**Task prompt**
From the entries below, return exactly the lines beginning at the one that contains "# Estimates from" and ending at the one that contains "Q: What does ML-HSE06 give for CuZn2AlTe4", both of them included, and only those lines.

**Information shown**
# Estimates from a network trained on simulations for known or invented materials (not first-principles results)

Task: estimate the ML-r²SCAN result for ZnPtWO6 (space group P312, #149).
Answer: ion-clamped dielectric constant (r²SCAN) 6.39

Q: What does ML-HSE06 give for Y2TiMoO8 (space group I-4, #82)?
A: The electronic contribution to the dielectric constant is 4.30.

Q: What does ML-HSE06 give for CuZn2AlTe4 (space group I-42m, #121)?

==

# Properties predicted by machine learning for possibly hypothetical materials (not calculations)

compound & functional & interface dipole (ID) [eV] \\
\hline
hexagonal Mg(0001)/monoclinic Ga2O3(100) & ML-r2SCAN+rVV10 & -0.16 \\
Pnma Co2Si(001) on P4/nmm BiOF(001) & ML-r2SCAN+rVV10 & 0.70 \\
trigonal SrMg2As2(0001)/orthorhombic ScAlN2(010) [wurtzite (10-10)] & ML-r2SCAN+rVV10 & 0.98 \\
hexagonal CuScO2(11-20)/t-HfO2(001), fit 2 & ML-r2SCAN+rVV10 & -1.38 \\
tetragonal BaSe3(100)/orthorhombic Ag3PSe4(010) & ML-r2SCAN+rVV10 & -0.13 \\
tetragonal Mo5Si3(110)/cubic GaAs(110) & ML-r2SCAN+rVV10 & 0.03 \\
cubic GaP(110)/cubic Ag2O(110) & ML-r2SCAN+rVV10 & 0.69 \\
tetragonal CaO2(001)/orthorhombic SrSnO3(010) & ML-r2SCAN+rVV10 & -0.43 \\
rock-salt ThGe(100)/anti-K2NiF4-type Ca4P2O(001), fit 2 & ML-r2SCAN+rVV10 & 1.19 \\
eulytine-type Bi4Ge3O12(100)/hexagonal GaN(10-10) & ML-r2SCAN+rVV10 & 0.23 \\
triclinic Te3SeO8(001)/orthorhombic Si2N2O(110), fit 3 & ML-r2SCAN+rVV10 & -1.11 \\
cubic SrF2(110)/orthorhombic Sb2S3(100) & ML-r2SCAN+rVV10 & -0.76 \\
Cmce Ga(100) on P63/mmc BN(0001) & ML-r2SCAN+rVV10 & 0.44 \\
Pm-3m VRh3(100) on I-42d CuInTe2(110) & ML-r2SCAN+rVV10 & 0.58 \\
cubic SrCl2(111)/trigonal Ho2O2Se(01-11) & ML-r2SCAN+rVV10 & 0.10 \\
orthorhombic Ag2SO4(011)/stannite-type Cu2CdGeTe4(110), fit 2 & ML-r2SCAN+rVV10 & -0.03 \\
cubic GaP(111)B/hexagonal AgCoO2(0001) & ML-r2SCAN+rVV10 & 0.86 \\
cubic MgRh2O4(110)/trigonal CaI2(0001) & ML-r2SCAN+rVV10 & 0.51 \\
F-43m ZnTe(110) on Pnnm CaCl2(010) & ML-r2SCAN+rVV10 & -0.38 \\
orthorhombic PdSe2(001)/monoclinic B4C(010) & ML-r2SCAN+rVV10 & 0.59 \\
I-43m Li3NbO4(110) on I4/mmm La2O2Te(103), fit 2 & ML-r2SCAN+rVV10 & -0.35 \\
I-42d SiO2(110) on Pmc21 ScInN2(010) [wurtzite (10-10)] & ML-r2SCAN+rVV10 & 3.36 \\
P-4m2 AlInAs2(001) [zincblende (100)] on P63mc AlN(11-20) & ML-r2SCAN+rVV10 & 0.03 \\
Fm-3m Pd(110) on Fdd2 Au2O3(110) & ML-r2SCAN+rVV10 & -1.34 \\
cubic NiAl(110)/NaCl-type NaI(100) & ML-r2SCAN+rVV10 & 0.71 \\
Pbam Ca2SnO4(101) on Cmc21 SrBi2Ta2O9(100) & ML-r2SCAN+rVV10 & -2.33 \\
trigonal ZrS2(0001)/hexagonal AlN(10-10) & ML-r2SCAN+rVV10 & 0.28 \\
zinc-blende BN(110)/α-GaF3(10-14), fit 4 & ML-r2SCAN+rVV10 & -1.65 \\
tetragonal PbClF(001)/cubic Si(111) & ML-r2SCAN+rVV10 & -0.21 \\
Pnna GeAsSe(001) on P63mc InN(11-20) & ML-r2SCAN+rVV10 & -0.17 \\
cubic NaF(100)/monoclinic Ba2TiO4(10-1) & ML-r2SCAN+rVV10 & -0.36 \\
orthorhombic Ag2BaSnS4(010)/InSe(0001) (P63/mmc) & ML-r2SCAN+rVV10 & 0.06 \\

**Expected answer**
# Estimates from a network trained on simulations for known or invented materials (not first-principles results)

Task: estimate the ML-r²SCAN result for ZnPtWO6 (space group P312, #149).
Answer: ion-clamped dielectric constant (r²SCAN) 6.39

Q: What does ML-HSE06 give for Y2TiMoO8 (space group I-4, #82)?
A: The electronic contribution to the dielectric constant is 4.30.

Q: What does ML-HSE06 give for CuZn2AlTe4 (space group I-42m, #121)?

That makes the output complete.